*What to do*.
The answer is to be an exact copy of the lines below running from the line with "intrinsic resistivity at 300 K: 174 μΩ-cm" down to the line with "## AlIr2Mn [R-3m]", both ends included, and nothing more.

_ _ _ _

A fitted model's guesses for possibly hypothetical materials (not first-principles results).

## Co2FeTc [Cmcm]
ML-r²SCAN results
intrinsic resistivity at 300 K: 34.9 μΩ-cm

## SiTi4 [Pbcm]
ML-r²SCAN results
intrinsic resistivity at 300 K: 174 μΩ-cm

## C3SiTi4 [P63/mmc]
ML-r²SCAN results
intrinsic resistivity at 300 K: 20.8 μΩ-cm

## TaNbSi [P3212]
ML-r²SCAN results
intrinsic resistivity at 300 K: 58 μΩ-cm

## N2Sn2Sr3 [P21/m]
ML-r²SCAN results
intrinsic resistivity at 300 K: 39.8 μΩ-cm

## HoCuAs2 [P4/nmm]
ML-r²SCAN results
intrinsic resistivity at 300 K: 19.1 μΩ-cm

## Mn3ScN4 [Pm-3m]
ML-r²SCAN results
intrinsic resistivity at 300 K: 39.4 μΩ-cm

## AsMg2Rh2 [P4/mbm]
ML-r²SCAN results
intrinsic resistivity at 300 K: 31.4 μΩ-cm

## Fe4Mg2PdSn [Cmcm]
ML-PBEsol with spin–orbit coupling results
intrinsic resistivity at 300 K: 23.6 μΩ-cm

## DyMgZnAl2 [I4mm]
ML-r²SCAN results
intrinsic resistivity at 300 K: 13.4 μΩ-cm

## Co2Hf3Pd12Rh6Sn [Fm-3m]
ML-r²SCAN results
intrinsic resistivity at 300 K: 31.7 μΩ-cm

## Sc8Ti16Sn7GeN8 [Pmm2]
ML-r²SCAN results
intrinsic resistivity at 300 K: 69 μΩ-cm

## YNiPb [Pbcn]
ML-r²SCAN results
intrinsic resistivity at 300 K: 41.7 μΩ-cm

## ordered Mg1.5Zn4.5Ag [Immm]
ML-r²SCAN results
intrinsic resistivity at 300 K: 11.0 μΩ-cm

## LuN2Sc2 [P-3m1]
ML-r²SCAN results
intrinsic resistivity at 300 K: 18.9 μΩ-cm

## InRu2Sc [I41/amd]
ML-PBEsol results
intrinsic resistivity at 300 K: 34.1 μΩ-cm

## CaGa8Nd3Pt9 [P2/c]
ML-r²SCAN results
intrinsic resistivity at 300 K: 54 μΩ-cm

## Nb6AlSb [Fm-3m]
ML-r²SCAN results
intrinsic resistivity at 300 K: 91 μΩ-cm

## AgAl4Au4Cu2Ir [Pc]
ML-r²SCAN results
intrinsic resistivity at 300 K: 14.0 μΩ-cm

## AlIr2Mn [R-3m]
ML-PBEsol results
intrinsic resistivity at 300 K: 24.9 μΩ-cm

## O12TaTm6 [Cm]
ML-r²SCAN results
intrinsic resistivity at 300 K: 86 μΩ-cm

## Cu8Si [I4/mmm]
ML-r²SCAN results
intrinsic resistivity at 300 K: 4.8 μΩ-cm

## BiIn4O8Pd3 [P-1]
ML-r²SCAN results
intrinsic resistivity at 300 K: 24.3 μΩ-cm

## NiPt [R-3m]
ML-PBEsol with spin–orbit coupling results
intrinsic resistivity at 300 K: 4.9 μΩ-cm

## C4Fe2NaY [Amm2]
ML-r²SCAN results
intrinsic resistivity at 300 K: 85 μΩ-cm

## Mg7Na2 [P2/m]
ML-PBEsol with spin–orbit coupling results
intrinsic resistivity at 300 K: 12.1 μΩ-cm

## Ga3PdZr2 [Cm]
ML-r²SCAN results
intrinsic resistivity at 300 K: 46 μΩ-cm

## Mo3Ta3W2 [Immm]
ML-r²SCAN results
intrinsic resistivity at 300 K: 4.9 μΩ-cm

## Ga4Ir3Ru5Pt2 [Pm]
ML-PBEsol results
intrinsic resistivity at 300 K: 34.7 μΩ-cm

## Pt3Rh3Sc2 [P3m1]
ML-r²SCAN results
intrinsic resistivity at 300 K: 21.1 μΩ-cm

## Au5Ge2In3Sc5 [Cmcm]
ML-r²SCAN results
intrinsic resistivity at 300 K: 56 μΩ-cm

## BSn [R-3m]
ML-r²SCAN results
intrinsic resistivity at 300 K: 7.9 μΩ-cm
P63/mmc V2AlC(0001) on Fm-3m Pt(100), fit 3 by ML-r2SCAN+rVV10 (remark: this method failed a lab check) → work per unit area to separate the interface into two free surfaces 6.58 J/m^2
X1-La2SiO5(100)/tetragonal tin dioxide (110) interface by ML-r2SCAN+rVV10 with HSE06 band edges → valence band step from SnO2 to La2SiO5 0.57 eV
Zr4Ta4NbAl4C [C2] by ML-r²SCAN → resistivity ρ at 300 K 131 micro-ohm cm
CdCr3Se4 [P-1] by ML-r²SCAN → effective mass of holes 1.88 m₀
PtBe4O7 [Cm] by ML-r²SCAN → shear modulus 105 GPa
Ta0.71Mg0.29OxNy glass (N/(N+O) = 0.06) by an ML model of a learned potential → mass density (ρ) 6.09 g/cm^3
tantalum nitride (10-10) [P-62m]/cubic calcium telluride (100) interface by ML-r2SCAN+rVV10 with HSE06 band edges (remark: this method failed a lab check) → Schottky barrier to the conduction band 0.72 eV
In0.5625Al0.4375P/In0.125Al0.5625Ga0.3125As0.4375Sb0.5625 on InP(001) by ML-HSE06 + SOC (remark: this method failed a lab check) → valence band step from In0.125Al0.5625Ga0.3125As0.4375Sb0.5625 to In0.5625Al0.4375P -0.81 eV
cadmium selenide/Al0.1875Ga0.8125Sb heterostructure, coherently strained to (001)-oriented Cd0.6875Mg0.3125Se by ML-HSE06 + SOC (remark: this method failed a lab check) → valence band step from Al0.1875Ga0.8125Sb to CdSe -1.42 eV
TiIr contact to gallium nitride (000-1) by ML-r2SCAN with HSE06 band edges (remark: this method failed a lab check) → Schottky barrier to the conduction band 0.70 eV
tantalum nitride (100) contact to 1L-PdSe2 by ML-r2SCAN+rVV10 → unrelaxed W_sep 3.73 J/m^2
CuH6C6N4Cl2(201) surface [Pm], from the bulk band edges by ML-r2SCAN+rVV10 → valence band maximum below the vacuum level 6.51 eV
Estimates, from a fitted model

Columns: ML-estimated static dielectric constant ε(0); ML-estimated thermal conductivity λ [W/m·K]; ML-estimated Debye temperature Θ_D [K]
Ba5Nb4S15 | 42.0, 0.59, 250
Pb0.9Sr0.1O | 22.2, 1.45, 170
NdNbSnO6 | 22.1, 3.04, 440
orthorhombic TeBr6 [Pnma] | 6.0, 0.74, 110
BeFeGeO4(OH) | 10.4, 5.4, 580
BaSr2Ge3Se3O15 | 9.3, 1.91, 350
BiMgO3 | 21.4, 3.28, 390
tetragonal Gd1.6Tm0.4CuO4 [I4/mmm] | 18.3, 5.1, 390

Estimates from a network trained on simulations for known or invented materials (not simulated directly)

ML-r2SCAN run on amorphous Fe76B24 oxynitride with 75% N (remark: a learned potential made the glass) finished: ε(0) = 15.3
ML-r2SCAN run on non-crystalline GaSiN (atomic ratio Ga:Si:N = 34:59:7, 2.448 g/cc) (remark: a learned potential made the glass) finished: ε(0) = 18.7
ML-r2SCAN run on non-crystalline SiAsTe (atomic ratio Si:As:Te = 39:31:30) (remark: a learned potential made the glass) finished: ε(0) = 13.1
ML-r2SCAN run on amorphous Ta47P29In24 oxide (remark: a learned potential made the glass) finished: ε(0) = 12.1
ML-r2SCAN run on amorphous Si40As24Ge36 (remark: a learned potential made the glass) finished: ε(0) = 17.3
ML-r2SCAN run on amorphous La63In37 oxide (remark: a learned potential made the glass) finished: ε(0) = 22.2
ML-r2SCAN run on non-crystalline Ta–Ti–Y–O (18.9 at.% Ta, 7.1 at.% Ti, 5 at.% Y and 69 at.% O) (remark: a learned potential made the glass) finished: ε(0) = 20.8
ML-r2SCAN run on non-crystalline Nb–Si–Hf–O–N (18.3 at.% Nb, 8.2 at.% Si, 6.2 at.% Hf, 52.5 at.% O and 14.8 at.% N) (remark: a learned potential made the glass) finished: ε(0) = 18.2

Q: What does ML-r2SCAN+rVV10 give for ML GeSe supported on Td-WTe2?
A: The unrelaxed work of separation is 0.33 J/m².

Estimates, from a fitted model

For each compound: ML-estimated high-frequency dielectric constant; ML-estimated bulk modulus K [gigapascals]; ML-estimated thermal conductivity [W/(cm K)]
Dy₄SeO₇: 3.96, 140, 0.019
Ge₀.₈₁Sn₀.₁₉O₂: 3.85, 230, 0.23
Co3Sb3Pt6C4S21: 7.7, 26, 0.021
Ni0.4Mg0.6Cr2O4: 4.33, 200, 0.075
KHgSbTe3: 10.6, 19, 0.0042
EuSeO4 (space group Pnma): 3.38, 72, 0.031
PbZr₀.₂₅Ti₀.₇₅O₃: 5.8, 78, 0.016
Ba₂Ca₂Yb₁₂Si₃O₂₈: 3.48, 140, 0.024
Approximate values from a learned model for known or invented materials.

Compound  Theory  Interface energy [J/m2]
AlGaSb2(001)/MoN interface  ML-DFT-r2SCAN  -2.89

Surrogate-model predictions

- PbSbF5 (space group Pbcm), (011) face, from the bulk band edges: ML-DFT-r2SCAN IP 7.24 eV
- Zn8Ti7SnN16 (space group P1), (011) face, from the bulk band edges: ML-DFT-r2SCAN IP 5.27 eV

_ _ _ _

*Worked solution*.
intrinsic resistivity at 300 K: 174 μΩ-cm

## C3SiTi4 [P63/mmc]
ML-r²SCAN results
intrinsic resistivity at 300 K: 20.8 μΩ-cm

## TaNbSi [P3212]
ML-r²SCAN results
intrinsic resistivity at 300 K: 58 μΩ-cm

## N2Sn2Sr3 [P21/m]
ML-r²SCAN results
intrinsic resistivity at 300 K: 39.8 μΩ-cm

## HoCuAs2 [P4/nmm]
ML-r²SCAN results
intrinsic resistivity at 300 K: 19.1 μΩ-cm

## Mn3ScN4 [Pm-3m]
ML-r²SCAN results
intrinsic resistivity at 300 K: 39.4 μΩ-cm

## AsMg2Rh2 [P4/mbm]
ML-r²SCAN results
intrinsic resistivity at 300 K: 31.4 μΩ-cm

## Fe4Mg2PdSn [Cmcm]
ML-PBEsol with spin–orbit coupling results
intrinsic resistivity at 300 K: 23.6 μΩ-cm

## DyMgZnAl2 [I4mm]
ML-r²SCAN results
intrinsic resistivity at 300 K: 13.4 μΩ-cm

## Co2Hf3Pd12Rh6Sn [Fm-3m]
ML-r²SCAN results
intrinsic resistivity at 300 K: 31.7 μΩ-cm

## Sc8Ti16Sn7GeN8 [Pmm2]
ML-r²SCAN results
intrinsic resistivity at 300 K: 69 μΩ-cm

## YNiPb [Pbcn]
ML-r²SCAN results
intrinsic resistivity at 300 K: 41.7 μΩ-cm

## ordered Mg1.5Zn4.5Ag [Immm]
ML-r²SCAN results
intrinsic resistivity at 300 K: 11.0 μΩ-cm

## LuN2Sc2 [P-3m1]
ML-r²SCAN results
intrinsic resistivity at 300 K: 18.9 μΩ-cm

## InRu2Sc [I41/amd]
ML-PBEsol results
intrinsic resistivity at 300 K: 34.1 μΩ-cm

## CaGa8Nd3Pt9 [P2/c]
ML-r²SCAN results
intrinsic resistivity at 300 K: 54 μΩ-cm

## Nb6AlSb [Fm-3m]
ML-r²SCAN results
intrinsic resistivity at 300 K: 91 μΩ-cm

## AgAl4Au4Cu2Ir [Pc]
ML-r²SCAN results
intrinsic resistivity at 300 K: 14.0 μΩ-cm

## AlIr2Mn [R-3m]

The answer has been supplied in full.